WORK INSTRUCTION: Transcribe exactly the first line of the listing below and each line that follows it, ending with the line that contains "σ 0.26 J m⁻²", and omit the remainder.

DATA IN THIS EXERCISE:
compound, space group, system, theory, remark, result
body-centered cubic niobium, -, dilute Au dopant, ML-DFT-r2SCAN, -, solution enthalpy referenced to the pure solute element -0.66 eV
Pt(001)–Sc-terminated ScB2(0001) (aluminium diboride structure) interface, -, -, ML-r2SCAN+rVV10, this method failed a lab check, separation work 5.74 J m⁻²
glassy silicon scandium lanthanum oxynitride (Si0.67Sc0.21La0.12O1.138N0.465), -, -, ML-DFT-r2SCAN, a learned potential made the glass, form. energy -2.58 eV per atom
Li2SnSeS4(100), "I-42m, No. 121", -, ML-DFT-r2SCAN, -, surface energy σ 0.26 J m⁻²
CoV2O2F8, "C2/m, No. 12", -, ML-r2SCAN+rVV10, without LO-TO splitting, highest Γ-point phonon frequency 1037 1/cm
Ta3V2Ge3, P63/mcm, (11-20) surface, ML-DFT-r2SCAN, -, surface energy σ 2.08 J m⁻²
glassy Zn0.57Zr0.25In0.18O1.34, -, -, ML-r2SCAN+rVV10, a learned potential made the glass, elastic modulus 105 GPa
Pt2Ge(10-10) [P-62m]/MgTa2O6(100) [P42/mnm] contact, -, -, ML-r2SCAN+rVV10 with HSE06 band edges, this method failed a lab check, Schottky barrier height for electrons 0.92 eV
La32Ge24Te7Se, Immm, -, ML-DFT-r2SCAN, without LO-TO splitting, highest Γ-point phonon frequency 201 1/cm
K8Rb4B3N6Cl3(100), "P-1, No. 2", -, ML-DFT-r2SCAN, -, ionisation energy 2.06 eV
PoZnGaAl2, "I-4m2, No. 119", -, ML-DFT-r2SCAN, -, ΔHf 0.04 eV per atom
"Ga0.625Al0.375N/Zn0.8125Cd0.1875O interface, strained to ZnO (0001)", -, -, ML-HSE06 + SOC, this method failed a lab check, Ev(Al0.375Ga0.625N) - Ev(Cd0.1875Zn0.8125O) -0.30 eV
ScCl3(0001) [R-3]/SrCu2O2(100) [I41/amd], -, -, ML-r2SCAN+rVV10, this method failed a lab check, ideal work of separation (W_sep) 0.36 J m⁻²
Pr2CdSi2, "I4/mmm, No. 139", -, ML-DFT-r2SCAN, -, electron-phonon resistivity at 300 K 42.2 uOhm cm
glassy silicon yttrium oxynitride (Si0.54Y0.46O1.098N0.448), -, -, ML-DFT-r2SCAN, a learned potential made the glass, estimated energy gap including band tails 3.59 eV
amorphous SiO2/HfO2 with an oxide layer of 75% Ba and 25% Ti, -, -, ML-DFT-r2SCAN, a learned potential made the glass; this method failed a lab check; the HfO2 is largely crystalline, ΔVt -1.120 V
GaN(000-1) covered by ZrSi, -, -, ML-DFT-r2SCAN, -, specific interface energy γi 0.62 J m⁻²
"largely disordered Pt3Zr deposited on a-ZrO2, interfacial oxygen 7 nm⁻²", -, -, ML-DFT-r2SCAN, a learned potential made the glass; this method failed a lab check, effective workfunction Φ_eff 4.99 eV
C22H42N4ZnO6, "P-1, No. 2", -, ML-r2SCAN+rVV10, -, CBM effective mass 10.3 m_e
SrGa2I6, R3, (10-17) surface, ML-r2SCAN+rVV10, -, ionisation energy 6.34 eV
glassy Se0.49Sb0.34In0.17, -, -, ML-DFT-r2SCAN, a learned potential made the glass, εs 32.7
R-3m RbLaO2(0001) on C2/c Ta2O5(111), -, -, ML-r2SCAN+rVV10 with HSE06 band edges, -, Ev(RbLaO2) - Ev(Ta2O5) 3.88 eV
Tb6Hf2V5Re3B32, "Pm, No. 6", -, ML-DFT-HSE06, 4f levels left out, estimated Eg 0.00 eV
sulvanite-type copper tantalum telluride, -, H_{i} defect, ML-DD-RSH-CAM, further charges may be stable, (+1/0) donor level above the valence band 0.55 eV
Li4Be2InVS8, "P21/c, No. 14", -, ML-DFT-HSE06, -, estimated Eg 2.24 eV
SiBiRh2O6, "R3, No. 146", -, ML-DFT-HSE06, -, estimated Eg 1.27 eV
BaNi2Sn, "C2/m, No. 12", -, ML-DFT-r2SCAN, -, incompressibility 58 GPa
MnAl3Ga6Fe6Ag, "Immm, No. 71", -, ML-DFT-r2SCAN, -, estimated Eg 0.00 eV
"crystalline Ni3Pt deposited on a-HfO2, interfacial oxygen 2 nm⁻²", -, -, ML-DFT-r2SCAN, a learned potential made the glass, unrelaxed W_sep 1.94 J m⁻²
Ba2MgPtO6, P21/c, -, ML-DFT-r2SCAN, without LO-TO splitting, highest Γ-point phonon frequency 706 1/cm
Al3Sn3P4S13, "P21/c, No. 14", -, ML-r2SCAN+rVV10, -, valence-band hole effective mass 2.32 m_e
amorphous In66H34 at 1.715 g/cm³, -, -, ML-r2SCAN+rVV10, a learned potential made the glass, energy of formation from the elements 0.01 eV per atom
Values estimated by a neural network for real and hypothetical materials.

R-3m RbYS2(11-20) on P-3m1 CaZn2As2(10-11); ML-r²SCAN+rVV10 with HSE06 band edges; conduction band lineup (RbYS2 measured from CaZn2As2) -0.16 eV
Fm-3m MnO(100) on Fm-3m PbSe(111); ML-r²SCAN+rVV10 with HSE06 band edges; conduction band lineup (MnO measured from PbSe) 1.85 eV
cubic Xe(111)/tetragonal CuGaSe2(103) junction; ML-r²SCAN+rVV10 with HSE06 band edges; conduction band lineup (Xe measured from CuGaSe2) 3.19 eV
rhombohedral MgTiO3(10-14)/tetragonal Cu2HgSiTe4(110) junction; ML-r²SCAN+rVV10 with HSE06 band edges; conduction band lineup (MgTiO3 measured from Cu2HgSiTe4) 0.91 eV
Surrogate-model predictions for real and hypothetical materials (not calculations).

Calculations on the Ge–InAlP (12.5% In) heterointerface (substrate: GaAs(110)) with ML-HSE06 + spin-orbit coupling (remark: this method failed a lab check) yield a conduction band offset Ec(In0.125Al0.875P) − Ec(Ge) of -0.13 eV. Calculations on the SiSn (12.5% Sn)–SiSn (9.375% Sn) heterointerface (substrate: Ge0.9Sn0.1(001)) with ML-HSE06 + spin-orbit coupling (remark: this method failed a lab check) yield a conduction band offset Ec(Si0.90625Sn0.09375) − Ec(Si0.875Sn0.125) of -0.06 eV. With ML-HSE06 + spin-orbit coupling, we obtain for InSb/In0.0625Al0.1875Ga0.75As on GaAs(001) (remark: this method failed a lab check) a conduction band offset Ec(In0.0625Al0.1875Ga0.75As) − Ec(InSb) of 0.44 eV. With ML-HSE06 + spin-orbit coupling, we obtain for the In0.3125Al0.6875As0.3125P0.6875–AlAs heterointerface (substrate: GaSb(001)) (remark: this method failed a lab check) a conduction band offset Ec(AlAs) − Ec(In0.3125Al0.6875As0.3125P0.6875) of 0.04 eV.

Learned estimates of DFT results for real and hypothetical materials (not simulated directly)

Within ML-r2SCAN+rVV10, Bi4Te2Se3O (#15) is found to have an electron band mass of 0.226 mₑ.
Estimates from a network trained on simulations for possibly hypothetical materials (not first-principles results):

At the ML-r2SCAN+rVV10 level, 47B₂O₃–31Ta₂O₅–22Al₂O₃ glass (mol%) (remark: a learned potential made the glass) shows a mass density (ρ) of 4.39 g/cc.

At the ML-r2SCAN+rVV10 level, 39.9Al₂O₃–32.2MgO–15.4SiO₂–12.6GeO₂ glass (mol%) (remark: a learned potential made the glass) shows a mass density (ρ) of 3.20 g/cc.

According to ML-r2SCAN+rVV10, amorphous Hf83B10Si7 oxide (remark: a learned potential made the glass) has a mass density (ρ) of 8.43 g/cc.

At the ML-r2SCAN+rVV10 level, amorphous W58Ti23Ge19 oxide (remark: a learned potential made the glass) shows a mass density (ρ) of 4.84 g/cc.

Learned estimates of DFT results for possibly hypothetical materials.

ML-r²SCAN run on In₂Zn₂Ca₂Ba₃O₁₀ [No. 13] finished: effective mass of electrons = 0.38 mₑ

YOUR RESPONSE:
compound, space group, system, theory, remark, result
body-centered cubic niobium, -, dilute Au dopant, ML-DFT-r2SCAN, -, solution enthalpy referenced to the pure solute element -0.66 eV
Pt(001)–Sc-terminated ScB2(0001) (aluminium diboride structure) interface, -, -, ML-r2SCAN+rVV10, this method failed a lab check, separation work 5.74 J m⁻²
glassy silicon scandium lanthanum oxynitride (Si0.67Sc0.21La0.12O1.138N0.465), -, -, ML-DFT-r2SCAN, a learned potential made the glass, form. energy -2.58 eV per atom
Li2SnSeS4(100), "I-42m, No. 121", -, ML-DFT-r2SCAN, -, surface energy σ 0.26 J m⁻²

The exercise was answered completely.